# ACTIVITY
Write out exactly the lines of the entries below from the one holding "DFT results" to the one holding "4. LuSi2 (P6/mmm), (11-20)", inclusive, and leave out all other lines.

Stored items
=== Begin Enclosure ===

When SnInCu<sub>2</sub>Au<sub>2</sub> (#107) is calculated with vdW-DF2, the density of states within about 0.2 eV of the Fermi level is 0.394 states/eV per atom.
When In<sub>2</sub>NiAgAu<sub>2</sub> (#5) is calculated with DFT-HSE06, the volume is 18.4 Å³/atom.
When ZnCd<sub>2</sub>BeSe<sub>4</sub> (#160) is calculated with DFT-r2SCAN, the static permittivity is 10.0.
We ran QSGW on zinc(II) oxide (#156) (+2.4% (0001) biaxial strain) and found that its computed smallest direct gap is 3.711 eV. As measured, unstrained ZnO (P63mc) has a band gap of 3.4 eV (0 K).
We ran mBEEF on AlNi<sub>2</sub>Mg (#123) (+0.75% uniaxial deformation along [110]) and found that its volume is 12.6 Å³/atom.
When AlB2-type hafnium diboride (-1.5% uniaxial deformation along [11-20]) is calculated with rev-vdW-DF2 (remark: without LO-TO splitting), the top optical phonon is 849 cm-1.
We ran DFT-r2SCAN on half-Heusler BiRhZr (+1% (001) biaxial strain) and found that its lowest optical phonon at the zone centre (negative if imaginary) is 152.6 cm⁻¹, its mean electronic relative permittivity is 17.52 and its long-wavelength refractive index (mean over directions) is 4.186.
We ran PET-OMAD-S (machine-learned potential) on PdPt<sub>3</sub>Y<sub>2</sub>Si<sub>2</sub> (#156) and found that its energy of formation is -1.06 eV/atom.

With PET-OMat-S (machine-learned potential), we obtain for Ti2Fe2In (P4/mbm) (remark: without LO-TO splitting) a highest zone-center phonon frequency of 291 cm-1.

Calculations on BaMg2Ni3 (P4/mmm) with PET-OMat-S (machine-learned potential) yield a bulk modulus of 55 GPa.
{"formula": "Zn7SeTe6", "sg": "R3m", "case": "Sb substituting for Te (site 4 of 6), 1 in 18", "xc": "N12", "remark": "doubtful: the moment doesn't fit the electron count, so bands are partly filled on this k-mesh", "net spin moment of the cell [μB]": 0.536, "largest spin moment on one atom [μB]": 0.064}
{"formula": "(11-20) ordered In0.4Al0.6P surface", "sg": "R3m", "case": "t_film = 4.0 Å", "xc": "optB88-vdW", "electron affinity [eV]": 3.86}
{"formula": "CaAu2GeS2Se2", "sg": "C2", "xc": "DFT (r2SCAN)", "volume [Å³/atom]": 25.6}
{"formula": "In6P5As", "sg": "C2", "case": "(100) surface, 12.5 Å film", "xc": "SevenNet-l3i5 (machine-learned potential)", "surface energy [J/m2]": 0.58}
{"formula": "CoPt6Ni5", "sg": "P4/mmm", "case": "neutral Co vacancy, 48-atom cell", "xc": "DFT (PBEsol)", "mean outward shift of the defect site's first shell of neighbours [Å]": -0.018, "largest shift of a host atom [Å]": 0.038}
{"formula": "(1 0 0) ordered Sn0.25Ge0.75 surface", "sg": "C2", "case": "10.4 Å layer with hydrogen surface passivation", "xc": "DFT (PBEsol)", "surface energy relative to the bulk and H2 molecules [J/m²]": 0.369}
{"formula": "Ag2Al2STe3", "sg": "C2", "xc": "hybrid DFT (HSE06)", "calculated band gap [eV]": 2.16}
{"formula": "CaY6Se8", "sg": "Fm-3m", "case": "neutral B interstitial, 60-atom cell", "xc": "hybrid DFT (HSE06)", "remark": "doubtful", "density of states within about 0.4 eV of the Fermi level [states/eV per atom]": 0.293}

Simulation summary

formula	symmetry	theory	result
TiSiC2	No. 115	GGA-PBE	hole eff. mass (directional harmonic avg.) 1.231 mₑ
zinc silicon nitride (ZnSiN2)	No. 156	GGA-PBEsol	hole eff. mass (directional harmonic avg.) 0.638 mₑ; shear modulus (VRH average) 94.88 GPa; Young's modulus E in the Hill approximation 243.2 GPa; elastic tensor component C11 321.7 GPa; elastic tensor component C12 126.8 GPa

Computed values

[DFT-r2SCAN] hexagonal BaVS3 (P63/mmc): largest local moment = 1.13 Bohr magnetons, energy of the lowest non-ferromagnetic order relative to the ferromagnetic state = 11 meV per magnetic atom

DFT results

1. VS2, 2D slab: DFT-PBEsol work function φ 5.51 eV
2. GeSb2Te4 (10-11) surface (R-3m, no. 166), 7.3 Å film: DFT-PBEsol work function φ 4.56 eV
3. CoTiZrSi2 (1 0 0) surface (I-4m2, no. 119), 3.8 Å film: DFT-r2SCAN work function φ 3.68 eV
4. LuSi2 (P6/mmm), (11-20) surface, 10.2 Å film: DFT-PBEsol work function φ 3.92 eV
5. MoW2Si6 (0 0 1) surface (C222, no. 21), 6.6 Å film: revPBE work function φ 4.20 eV
6. rutile VO2 (1 0 0) surface, 4.5 Å film: DFT-PBEsol work function φ 5.41 eV [experimental value: VO2 (P21/c): work function = 4.81 eV]
7. Al2SrSi2 (10-11) surface (P-3m1, no. 164), 9.7 Å film: PW91 work function φ 3.26 eV
8. hcp Sc (P63/mmc), (0001) surface, 7.6 Å film: DFT-PBEsol work function φ 3.52 eV [experimental value: Sc (hcp, P63/mmc): work function = 3.5 eV]
9. Ta2HfO6 (1 0 0) surface (I4/mmm, no. 139), 3.5 Å film: revPBE work function φ 2.89 eV
10. ScSbSeTe2 (R3m, no. 160), 2D slab, 2 layers: PBE+D3(BJ) (remark: doubtful) work function φ 5.61 eV
11. BiIn2 (11-20) surface (P6_3/mmc, no. 194), 8.1 Å film: DFT-PBEsol work function φ 3.77 eV
12. Pd2LaGe2 (1 0 0) surface (I4/mmm, no. 139), 8.8 Å film: DFT-PBE work function φ 3.97 eV
13. FeVSi2 (P21), (100) surface, 9.1 Å film: DFT-PBEsol (remark: doubtful) work function φ 3.78 eV
14. SnZnCTe (11-20) surface (R3m, no. 160), 5.7 Å film: revPBE work function φ 4.38 eV
15. WZrTe8 (1 0 0) surface (P422, no. 89), 6.6 Å film: DFT-PBE work function φ 4.53 eV
16. monoclinic Co3Se4 (0 0 1) surface, 5.3 Å film: DFT-PBEsol work function φ 5.01 eV
17. WVZr2S8, 2D slab: DFT-PBE (remark: not the ground state) work function φ 5.50 eV
18. ordered Sn0.5Si1.5Ge3Pb (10-10) surface (P31m, no. 157), 18.7 Å film: DFT (LDA) work function φ 4.23 eV
19. Al2CoIr (1 1 0) surface (Fm-3m, no. 225), 16.5 Å film: RPBE work function φ 4.78 eV
20. SnPb5Se6 (0 1 0) surface (C2/m, no. 12), 19.3 Å film: DFT-PBEsol work function φ 4.18 eV
21. HfSe2, P substituting for Se in a sheet, under -0.8% of biaxial strain in its plane, 7.14% P: DFT-PBEsol work function φ 5.88 eV
22. TaSe2, vanadium substitutional on Ta in a sheet, 1 in 12: DFT-PBEsol work function φ 4.77 eV
23. CoAgAl (I4mm), (100) surface, 5.8 Å film: DFT-PBE work function φ 4.18 eV
24. In, film with its surfaces parallel to the (111) planes, about 8 Å thick, with Au for the outermost In: DFT-r2SCAN work function φ 4.03 eV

=== End Enclosure ===

# EXERCISE SOLUTION
DFT results

1. VS2, 2D slab: DFT-PBEsol work function φ 5.51 eV
2. GeSb2Te4 (10-11) surface (R-3m, no. 166), 7.3 Å film: DFT-PBEsol work function φ 4.56 eV
3. CoTiZrSi2 (1 0 0) surface (I-4m2, no. 119), 3.8 Å film: DFT-r2SCAN work function φ 3.68 eV
4. LuSi2 (P6/mmm), (11-20) surface, 10.2 Å film: DFT-PBEsol work function φ 3.92 eV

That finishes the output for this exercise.